WHAT IS REQUIRED »
All entries must be given again in full, exactly as they were supplied.

Extracted records
== Segment start ==
A fitted model's guesses for real and hypothetical materials.

P3121 GaPO4(0001) on P63/mmc BN(0001)
functional: ML-r2SCAN+rVV10 with HSE06 band edges
valence band offset Ev(film) − Ev(substrate): -2.3 eV

Li2S (111) (Fm-3m)/CaS (100) (Fm-3m) heterojunction
functional: ML-r2SCAN+rVV10 with HSE06 band edges
valence band offset Ev(film) − Ev(substrate): -0.2 eV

## Mo(100)/PbF4(001), fit 2
ML-r2SCAN+rVV10 results
remark: this method failed a lab check
separation work: 4.7 J/m2

## Fddd RuAl2(101) on Fm-3m Cu(100)
ML-r2SCAN+rVV10 results
remark: this method failed a lab check
separation work: 3.2 J/m2

## Ge2As2Te5(0001)/LaInO3(100)
ML-r2SCAN+rVV10 results
remark: this method failed a lab check
separation work: 0.4 J/m2

## Mo2B(101)/AgInTe2(001)
ML-r2SCAN+rVV10 results
remark: this method failed a lab check
separation work: 2.4 J/m2

## ScS(100)/MoO3(100)
ML-r2SCAN+rVV10 results
remark: this method failed a lab check
separation work: 2.2 J/m2

## TaC(100)/Cu2ZnSnS4(100)
ML-r2SCAN+rVV10 results
remark: this method failed a lab check
separation work: 1.0 J/m2

## P21/c Co2Al9(001) on Fd-3m Ge(110), fit 2
ML-r2SCAN+rVV10 results
remark: this method failed a lab check
separation work: 2.1 J/m2

## Co2Si(101)/YCuO2(10-10)
ML-r2SCAN+rVV10 results
remark: this method failed a lab check
separation work: 1.6 J/m2

## P-3m1 Ag2F(01-11) on Fm-3m Li2Se(110)
ML-r2SCAN+rVV10 results
remark: this method failed a lab check
separation work: 1.0 J/m2

## WTe2(001)/GeS(001)
ML-r2SCAN+rVV10 results
remark: this method failed a lab check
separation work: 0.3 J/m2

## Fd-3m LaRu2(111) on P4/nmm LaSF(001), fit 3
ML-r2SCAN+rVV10 results
remark: this method failed a lab check
separation work: 1.3 J/m2

## GaSb(110)/CaMg2As2(10-11)
ML-r2SCAN+rVV10 results
remark: this method failed a lab check
separation work: 0.4 J/m2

Surrogate-model predictions for known or invented materials (not first-principles results).

[ML-r2SCAN with HSE06 band edges] Si (space group Cmcm), Be interstitial, Δμ at the growth limit of lowest defect ΔHf (remark: further charges may be stable): defect formation energy with EF halfway between the VBM and CBM = 1.82 eV
[ML-r²SCAN] Ir₃Cd in contact with a-SiO₂ (remark: a learned potential made the glass): work per unit area to separate the interface without relaxation = 0.43 J m-2
[ML-r²SCAN] Mg8Co3IrAu20 (space group Immm): free-carrier plasma frequency = 3.86 eV
[ML-r2SCAN+rVV10 with HSE06 band edges] Pm-3m LaB₆(111) on top of P-3m1 BaMg₂As₂(0001) (remark: this method failed a lab check): n-type Schottky barrier = 0.60 eV
[ML-r²SCAN] CrSi₅ (space group P-62m): free-carrier plasma frequency = 3.47 eV
[ML-r²SCAN] Sr₂YAsO₆(1 1 1) slab (space group Fm-3m), from the bulk band edges: IP = 3.43 eV
[ML-r²SCAN] HgPd₂Te₃ (space group P-3m1): predicted bandgap energy = 0.00 eV
[ML-r²SCAN] Ac₆BO₆N₃ (space group Cmcm), neutral vacancy on the O sublattice, at the O-rich extreme: E_f = 6.01 eV
[ML-r2SCAN+D3] glassy Se₀.₄₄S₀.₂₂Sb₀.₂₁Ge₀.₁₃ (remark: a learned potential made the glass): predicted E_gap (excl. tail states) = 1.79 eV
[ML-r²SCAN] Na3MnCr2S6 (space group C2/m): predicted bandgap energy = 0.00 eV
[ML-r2SCAN+rVV10] MnPt₅Sb(1 1 0) slab (space group P4/mmm): surface energy per unit area = 1.93 J m-2
[ML-r2SCAN+rVV10 with HSE06 band edges] Pbcn MgNb₂O₆(100)/P-4m2 AlInAs₂(100) [zincblende (110)] heterojunction: valence band offset of MgNb₂O₆ with respect to AlInAs₂ = -3.08 eV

ML-r2SCAN predicts that SiGe(001) covered by Nb3Pt has an interface energy E_int of 0.5 J/m^2.

ML-r2SCAN predicts that GaAs(001) covered by La3In has an interface energy E_int of -2.5 J/m^2.

ML-r2SCAN predicts that Ge(111) covered by Ni3B has an interface energy E_int of 0.6 J/m^2.

ML-r2SCAN gives V2C on In2AsP(001) an interface energy E_int of 1.0 J/m^2.

ML-r2SCAN gives 6H-SiC(0001) covered by Hf2Cu an interface energy E_int of 1.0 J/m^2.

ML-r2SCAN predicts that TiS on Si(001) has an interface energy E_int of 1.4 J/m^2.

ML-r2SCAN predicts that Si(111) covered by ScAs has an interface energy E_int of 0.9 J/m^2.

ML-r2SCAN gives AlN(000-1) covered by ScPd2Ga an interface energy E_int of 1.4 J/m^2.

ML-r2SCAN predicts that YNi3 on AlGaAs2(001) has an interface energy E_int of -0.2 J/m^2.

ML-r2SCAN predicts that TaB2 on Si(111), with segregated Au has an interface energy E_int of 1.2 J/m^2.

ML-r2SCAN predicts that 3C-SiC(001) covered by MoAl5 has an interface energy E_int of 2.2 J/m^2.

ML-r2SCAN gives SiGe(110) covered by RhO2 an interface energy E_int of -5.6 J/m^2.

ML-r2SCAN predicts that TiCu2Al on ZnS(001) has an interface energy E_int of 0.5 J/m^2.

ML-r2SCAN predicts that β-Ga2O3(100) covered by K has an interface energy E_int of -1.2 J/m^2.

ML-r2SCAN gives c-BN(001) covered by Eu an interface energy E_int of 2.3 J/m^2.

ML-r2SCAN gives ZrRuSi on InGaAs2(001) an interface energy E_int of 0.6 J/m^2.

ML-DFT-r2SCAN predicts that amorphous SiO2/HfO2 with an oxide layer of 50% Li and 50% Sr (remark: a learned potential made the glass; this method failed a lab check; the HfO2 is largely crystalline) has a threshold shift of -1.048 V.

ML-DFT-r2SCAN predicts that amorphous SiO2/HfO2 with an oxide layer of P (remark: a learned potential made the glass; this method failed a lab check; the HfO2 is largely crystalline) has a threshold shift of -0.478 V.

ML-DFT-r2SCAN gives a-SiO2/(Ba,Yb)O_x/a-HfO2 (interlayer with Ba:Yb = 50:50 and 10.9×10¹⁴ cations cm⁻²) (remark: a learned potential made the glass; this method failed a lab check; the HfO2 is largely crystalline) a threshold shift of -0.917 V.

ML-DFT-r2SCAN predicts that an amorphous SiO2/HfO2 gate stack with 75% Sr–25% Ti oxide dipole layer (remark: a learned potential made the glass; this method failed a lab check; the HfO2 is largely crystalline) has a threshold shift of -0.921 V.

ML estimates for real and hypothetical materials

Cs2SSe2Ti [P-1], (1-10) face, from the bulk band edges by ML-HSE => ionization energy 4.72 eV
== Segment end ==
ANSWER SECTION »
A fitted model's guesses for real and hypothetical materials.

P3121 GaPO4(0001) on P63/mmc BN(0001)
functional: ML-r2SCAN+rVV10 with HSE06 band edges
valence band offset Ev(film) − Ev(substrate): -2.3 eV

Li2S (111) (Fm-3m)/CaS (100) (Fm-3m) heterojunction
functional: ML-r2SCAN+rVV10 with HSE06 band edges
valence band offset Ev(film) − Ev(substrate): -0.2 eV

## Mo(100)/PbF4(001), fit 2
ML-r2SCAN+rVV10 results
remark: this method failed a lab check
separation work: 4.7 J/m2

## Fddd RuAl2(101) on Fm-3m Cu(100)
ML-r2SCAN+rVV10 results
remark: this method failed a lab check
separation work: 3.2 J/m2

## Ge2As2Te5(0001)/LaInO3(100)
ML-r2SCAN+rVV10 results
remark: this method failed a lab check
separation work: 0.4 J/m2

## Mo2B(101)/AgInTe2(001)
ML-r2SCAN+rVV10 results
remark: this method failed a lab check
separation work: 2.4 J/m2

## ScS(100)/MoO3(100)
ML-r2SCAN+rVV10 results
remark: this method failed a lab check
separation work: 2.2 J/m2

## TaC(100)/Cu2ZnSnS4(100)
ML-r2SCAN+rVV10 results
remark: this method failed a lab check
separation work: 1.0 J/m2

## P21/c Co2Al9(001) on Fd-3m Ge(110), fit 2
ML-r2SCAN+rVV10 results
remark: this method failed a lab check
separation work: 2.1 J/m2

## Co2Si(101)/YCuO2(10-10)
ML-r2SCAN+rVV10 results
remark: this method failed a lab check
separation work: 1.6 J/m2

## P-3m1 Ag2F(01-11) on Fm-3m Li2Se(110)
ML-r2SCAN+rVV10 results
remark: this method failed a lab check
separation work: 1.0 J/m2

## WTe2(001)/GeS(001)
ML-r2SCAN+rVV10 results
remark: this method failed a lab check
separation work: 0.3 J/m2

## Fd-3m LaRu2(111) on P4/nmm LaSF(001), fit 3
ML-r2SCAN+rVV10 results
remark: this method failed a lab check
separation work: 1.3 J/m2

## GaSb(110)/CaMg2As2(10-11)
ML-r2SCAN+rVV10 results
remark: this method failed a lab check
separation work: 0.4 J/m2

Surrogate-model predictions for known or invented materials (not first-principles results).

[ML-r2SCAN with HSE06 band edges] Si (space group Cmcm), Be interstitial, Δμ at the growth limit of lowest defect ΔHf (remark: further charges may be stable): defect formation energy with EF halfway between the VBM and CBM = 1.82 eV
[ML-r²SCAN] Ir₃Cd in contact with a-SiO₂ (remark: a learned potential made the glass): work per unit area to separate the interface without relaxation = 0.43 J m-2
[ML-r²SCAN] Mg8Co3IrAu20 (space group Immm): free-carrier plasma frequency = 3.86 eV
[ML-r2SCAN+rVV10 with HSE06 band edges] Pm-3m LaB₆(111) on top of P-3m1 BaMg₂As₂(0001) (remark: this method failed a lab check): n-type Schottky barrier = 0.60 eV
[ML-r²SCAN] CrSi₅ (space group P-62m): free-carrier plasma frequency = 3.47 eV
[ML-r²SCAN] Sr₂YAsO₆(1 1 1) slab (space group Fm-3m), from the bulk band edges: IP = 3.43 eV
[ML-r²SCAN] HgPd₂Te₃ (space group P-3m1): predicted bandgap energy = 0.00 eV
[ML-r²SCAN] Ac₆BO₆N₃ (space group Cmcm), neutral vacancy on the O sublattice, at the O-rich extreme: E_f = 6.01 eV
[ML-r2SCAN+D3] glassy Se₀.₄₄S₀.₂₂Sb₀.₂₁Ge₀.₁₃ (remark: a learned potential made the glass): predicted E_gap (excl. tail states) = 1.79 eV
[ML-r²SCAN] Na3MnCr2S6 (space group C2/m): predicted bandgap energy = 0.00 eV
[ML-r2SCAN+rVV10] MnPt₅Sb(1 1 0) slab (space group P4/mmm): surface energy per unit area = 1.93 J m-2
[ML-r2SCAN+rVV10 with HSE06 band edges] Pbcn MgNb₂O₆(100)/P-4m2 AlInAs₂(100) [zincblende (110)] heterojunction: valence band offset of MgNb₂O₆ with respect to AlInAs₂ = -3.08 eV

ML-r2SCAN predicts that SiGe(001) covered by Nb3Pt has an interface energy E_int of 0.5 J/m^2.

ML-r2SCAN predicts that GaAs(001) covered by La3In has an interface energy E_int of -2.5 J/m^2.

ML-r2SCAN predicts that Ge(111) covered by Ni3B has an interface energy E_int of 0.6 J/m^2.

ML-r2SCAN gives V2C on In2AsP(001) an interface energy E_int of 1.0 J/m^2.

ML-r2SCAN gives 6H-SiC(0001) covered by Hf2Cu an interface energy E_int of 1.0 J/m^2.

ML-r2SCAN predicts that TiS on Si(001) has an interface energy E_int of 1.4 J/m^2.

ML-r2SCAN predicts that Si(111) covered by ScAs has an interface energy E_int of 0.9 J/m^2.

ML-r2SCAN gives AlN(000-1) covered by ScPd2Ga an interface energy E_int of 1.4 J/m^2.

ML-r2SCAN predicts that YNi3 on AlGaAs2(001) has an interface energy E_int of -0.2 J/m^2.

ML-r2SCAN predicts that TaB2 on Si(111), with segregated Au has an interface energy E_int of 1.2 J/m^2.

ML-r2SCAN predicts that 3C-SiC(001) covered by MoAl5 has an interface energy E_int of 2.2 J/m^2.

ML-r2SCAN gives SiGe(110) covered by RhO2 an interface energy E_int of -5.6 J/m^2.

ML-r2SCAN predicts that TiCu2Al on ZnS(001) has an interface energy E_int of 0.5 J/m^2.

ML-r2SCAN predicts that β-Ga2O3(100) covered by K has an interface energy E_int of -1.2 J/m^2.

ML-r2SCAN gives c-BN(001) covered by Eu an interface energy E_int of 2.3 J/m^2.

ML-r2SCAN gives ZrRuSi on InGaAs2(001) an interface energy E_int of 0.6 J/m^2.

ML-DFT-r2SCAN predicts that amorphous SiO2/HfO2 with an oxide layer of 50% Li and 50% Sr (remark: a learned potential made the glass; this method failed a lab check; the HfO2 is largely crystalline) has a threshold shift of -1.048 V.

ML-DFT-r2SCAN predicts that amorphous SiO2/HfO2 with an oxide layer of P (remark: a learned potential made the glass; this method failed a lab check; the HfO2 is largely crystalline) has a threshold shift of -0.478 V.

ML-DFT-r2SCAN gives a-SiO2/(Ba,Yb)O_x/a-HfO2 (interlayer with Ba:Yb = 50:50 and 10.9×10¹⁴ cations cm⁻²) (remark: a learned potential made the glass; this method failed a lab check; the HfO2 is largely crystalline) a threshold shift of -0.917 V.

ML-DFT-r2SCAN predicts that an amorphous SiO2/HfO2 gate stack with 75% Sr–25% Ti oxide dipole layer (remark: a learned potential made the glass; this method failed a lab check; the HfO2 is largely crystalline) has a threshold shift of -0.921 V.

ML estimates for real and hypothetical materials

Cs2SSe2Ti [P-1], (1-10) face, from the bulk band edges by ML-HSE => ionization energy 4.72 eV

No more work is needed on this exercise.